What is expected:
Find the line that contains "for monolayer WSSe". Output it and every line after it to the end of the records, exactly as they appear.

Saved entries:
━━━━━━━━━━━━━━━━━━━━
# Output of a DFT surrogate for materials that may not exist

Calculations on neutral v_F in MnPaPu3F8 in I4mm, tetragonal (F-rich) with ML-r²SCAN yield an E_f of 5.8 eV.

Calculations on the amorphous Hf0.6La0.4O1.54N0.17–SiGe interface with ML-r2SCAN with hybrid band edges (remark: a learned potential made the glass; this method failed a lab check) yield a conduction-band offset ΔEc (Hf0.6La0.4O1.54N0.17 relative to SiGe) of 2.0 eV.

Calculations on Rh(111) on C-ended Ti3AlC(111) (antiperovskite structure) with ML-r2SCAN+rVV10 (remark: this method failed a lab check) yield an ideal work of separation of 5.4 J/m^2.

Calculations on Li3NbV2O9 in R3m, rhombohedral with ML-r²SCAN yield a high-frequency dielectric constant ε∞ (r2SCAN) of 4.2.

With ML-r2SCAN+rVV10 with HSE06 band edges, we obtain for monolayer GeS supported on Mo(110) (remark: this method failed a lab check) a ΦBn of 1.0 eV.

With an ML model of the study of adsorption in HSE06+D4 (starting from r2SCAN's structures), we obtain for the (01-12) surface of TaNbC2 in R-3m an E_ads(H) from HSE06+D4 of -0.3 eV.

Calculations on NaAc3Y3Ge2Se5 in Pm-3m with ML-r²SCAN yield an estimated energy gap of 0.0 eV.

Calculations on one germanium and one ruthenium atom with their lattice sites swapped in Sc6Cr6Ni2Ge6Ru3 in Amm2, orthorhombic (charge: 0) with ML-r²SCAN yield a formation energy of a pair of neighbouring anti-site defects of 0.9 eV.

Calculations on MnGe2Te2V2 in P-4m2, tetragonal with ML-HSE yield an estimated energy gap of 0.0 eV.

Calculations on double-layer Nb3WSe8 with ML-r2SCAN+rVV10 (remark: this method failed a lab check) yield a W_sep of 0.37 J/m^2.

With ML-r2SCAN+rVV10, we obtain for Ti2CO2 in P2_1/m, monoclinic an E_f of -2.4 eV/atom.

With ML-r²SCAN, we obtain for LiTiCu2S4 in P-3m1 an E_f of -1.0 eV/atom.

Calculations on Bi4Pt3O12 in Aea2 with ML-DD-r2SCANH with spin-orbit coupling yield an estimated energy gap of 1.9 eV.

Calculations on hexagonal Tl(0001) on a triclinic HfZrO4(110) [baddeleyite (110)] substrate with ML-r2SCAN+rVV10 with HSE06 band edges (remark: this method failed a lab check) yield a ΦBn of 1.8 eV.

Calculations on amorphous Si90Mg10 oxynitride with 20% N with an ML model of a learned potential yield a density of 2.5 g/cm³.

With ML-r2SCAN+rVV10 with HSE06 band edges, we obtain for monolayer WSe2 supported on Rh(110) (remark: this method failed a lab check) a ΦBn of 0.9 eV.

Calculations on W(110) on SrMoO3(110) (cubic perovskite structure) with ML-r2SCAN+rVV10 (remark: this method failed a lab check) yield an ideal work of separation of 2.9 J/m^2.

Calculations on TiN(001) bonded to BaO-terminated BaSnO3(001) (cubic perovskite structure) with ML-r2SCAN+rVV10 (remark: this method failed a lab check) yield an ideal work of separation of 0.7 J/m^2.

With ML-HSE, we obtain for Na on Li's site in Li3BN2 in P21/c (remark: further charges may be stable) a (+1/0) thermodynamic transition level above the valence band edge of 0.5 eV.

Calculations on a tetragonal TaO2(100)/hexagonal BeO(10-10) stack with ML-r2SCAN+rVV10 (remark: this method failed a lab check) yield an ideal work of separation of 1.0 J/m^2.

Calculations on neutral v_Fe in AgFeS4 in P2_1/c, monoclinic (Fe-rich) with ML-r²SCAN yield an E_f of 1.3 eV.

With ML-r2SCAN+rVV10, we obtain for Zn2Cd8Sb3As17 in C2, monoclinic an E_f of -0.1 eV/atom.

Calculations on bilayer TaS2I2 with ML-r2SCAN+rVV10 (remark: this method failed a lab check) yield a W_sep of 0.23 J/m^2.

With ML-r2SCAN+rVV10, we obtain for In2PoS2 in I41md an E_f of -0.6 eV/atom.

Calculations on Si0.03125Ge0.96875/Ge on GaAs(110) with ML-HSE06 + spin-orbit coupling (remark: this method failed a lab check) yield a CBO (Ge − Si0.03125Ge0.96875) of 0.0 eV.

Calculations on an amorphous SiO2–HfO2 dielectric stack incorporating a layer of Ge–Eu–O with cation fractions of 75% Ge and 25% Eu with ML-r²SCAN (remark: a learned potential made the glass; this method failed a lab check; the HfO2 is largely crystalline) yield a gate threshold voltage shift of -0.18 V.

Calculations on the β-AlxIn1−xGaO3 (x = 0.75)/β-(AlxGa1−x)2O3 (x = 0.625) heterojunction grown on β-Al0.75Ga1.25O3(010) with an ML model of a dielectric-dependent hybrid + spin-orbit coupling (remark: this method failed a lab check) yield a VBO (β-Al0.75In0.25GaO3 − β-Al1.25Ga0.75O3) of 0.1 eV.

Calculations on CaScAlSiO6 in P2_1/c, monoclinic with ML-r²SCAN yield an elastic shear modulus of 69 GPa.

With ML-r2SCAN+rVV10 with HSE06 band edges, we obtain for monolayer WSSe (Se side down) supported on Sb(01-12) (remark: this method failed a lab check) a ΦBn of 0.9 eV.

With ML-HSE, we obtain for the (013) facet of K2Pd3S4 in Fmmm, orthorhombic (from the bulk band edges) an ionization potential (IP) of 5.3 eV.

Calculations on PSiO4 in Cmce, orthorhombic with ML-r²SCAN yield a clamped-ion dielectric permittivity ε(∞) of 2.4.

With ML-r2SCAN+rVV10, we obtain for a tetragonal CrO2(100)/rhombohedral LaAlO3(01-12) stack (remark: this method failed a lab check) an ideal work of separation of 1.9 J/m^2.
━━━━━━━━━━━━━━━━━━━━
Response:
With ML-r2SCAN+rVV10 with HSE06 band edges, we obtain for monolayer WSSe (Se side down) supported on Sb(01-12) (remark: this method failed a lab check) a ΦBn of 0.9 eV.

With ML-HSE, we obtain for the (013) facet of K2Pd3S4 in Fmmm, orthorhombic (from the bulk band edges) an ionization potential (IP) of 5.3 eV.

Calculations on PSiO4 in Cmce, orthorhombic with ML-r²SCAN yield a clamped-ion dielectric permittivity ε(∞) of 2.4.

With ML-r2SCAN+rVV10, we obtain for a tetragonal CrO2(100)/rhombohedral LaAlO3(01-12) stack (remark: this method failed a lab check) an ideal work of separation of 1.9 J/m^2.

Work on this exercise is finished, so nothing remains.